* TASK TO CARRY OUT *
Everything from the first line below through the line with "yield a dens. of 6.3 g/cm³." is to be transcribed exactly, and nothing past it.

* MATERIAL TO PROCESS *
:::::
# Approximate values from a learned model

With ML-r²SCAN, we obtain for V7Cu in I4/mmm a ρ(300 K) of 53 μΩ cm.
Calculations on the (11-20) face of K3La2Se2S3 in R-3m with ML-r²SCAN yield a CH3 adsorption energy (r2SCAN) of 0.5 eV.
With ML-r2SCAN+rVV10, we obtain for C24H38Si2 in P-1 a hole eff. mass of 6 mₑ.
With ML-r2SCAN+rVV10, we obtain for MgFeRu3Os2Al2Si7 in P-1 a shear modulus G of 128 GPa.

# Estimates from a network trained on simulations for known or invented materials

With ML-r2SCAN+rVV10, we obtain for Sb$_{28}$Se$_{20}$S$_{52}$ glass (at.%) (remark: a learned potential made the glass) a dens. of 4.0 g/cm³.
With ML-r2SCAN+rVV10, we obtain for amorphous Ta41Zr37Mo22 oxide (remark: a learned potential made the glass) a dens. of 6.3 g/cm³.
With ML-r2SCAN+rVV10, we obtain for Ge$_{52}$Te$_{9}$S$_{39}$ glass (at.%) (remark: a learned potential made the glass) a dens. of 4.1 g/cm³.
With ML-r2SCAN+rVV10, we obtain for Si$_{39}$Te$_{22}$Se$_{39}$ glass (at.%) (remark: a learned potential made the glass) a dens. of 3.6 g/cm³.
Calculations on (SnO$_{2}$)$_{0.819}$(GeO$_{2}$)$_{0.114}$(In$_{2}$O$_{3}$)$_{0.036}$(SiO$_{2}$)$_{0.031}$ glass with ML-r2SCAN+rVV10 (remark: a learned potential made the glass) yield a dens. of 6.3 g/cm³.
With ML-r2SCAN, we obtain for Ni$_{44}$Hf$_{20}$Co$_{15}$B$_{21}$ glass (at.%) (remark: a learned potential made the glass) a dens. of 10.5 g/cm³.
With ML-r2SCAN, we obtain for amorphous Co80Fe13Ta7 (remark: a learned potential made the glass) a dens. of 9.7 g/cm³.
Calculations on Ge$_{0.55}$B$_{0.39}$La$_{0.06}$O$_{0.797}$N$_{0.652}$ glass with ML-r2SCAN+rVV10 (remark: a learned potential made the glass) yield a dens. of 3.8 g/cm³.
:::::
* ANSWER TO THIS TASK *
# Approximate values from a learned model

With ML-r²SCAN, we obtain for V7Cu in I4/mmm a ρ(300 K) of 53 μΩ cm.
Calculations on the (11-20) face of K3La2Se2S3 in R-3m with ML-r²SCAN yield a CH3 adsorption energy (r2SCAN) of 0.5 eV.
With ML-r2SCAN+rVV10, we obtain for C24H38Si2 in P-1 a hole eff. mass of 6 mₑ.
With ML-r2SCAN+rVV10, we obtain for MgFeRu3Os2Al2Si7 in P-1 a shear modulus G of 128 GPa.

# Estimates from a network trained on simulations for known or invented materials

With ML-r2SCAN+rVV10, we obtain for Sb$_{28}$Se$_{20}$S$_{52}$ glass (at.%) (remark: a learned potential made the glass) a dens. of 4.0 g/cm³.
With ML-r2SCAN+rVV10, we obtain for amorphous Ta41Zr37Mo22 oxide (remark: a learned potential made the glass) a dens. of 6.3 g/cm³.
With ML-r2SCAN+rVV10, we obtain for Ge$_{52}$Te$_{9}$S$_{39}$ glass (at.%) (remark: a learned potential made the glass) a dens. of 4.1 g/cm³.
With ML-r2SCAN+rVV10, we obtain for Si$_{39}$Te$_{22}$Se$_{39}$ glass (at.%) (remark: a learned potential made the glass) a dens. of 3.6 g/cm³.
Calculations on (SnO$_{2}$)$_{0.819}$(GeO$_{2}$)$_{0.114}$(In$_{2}$O$_{3}$)$_{0.036}$(SiO$_{2}$)$_{0.031}$ glass with ML-r2SCAN+rVV10 (remark: a learned potential made the glass) yield a dens. of 6.3 g/cm³.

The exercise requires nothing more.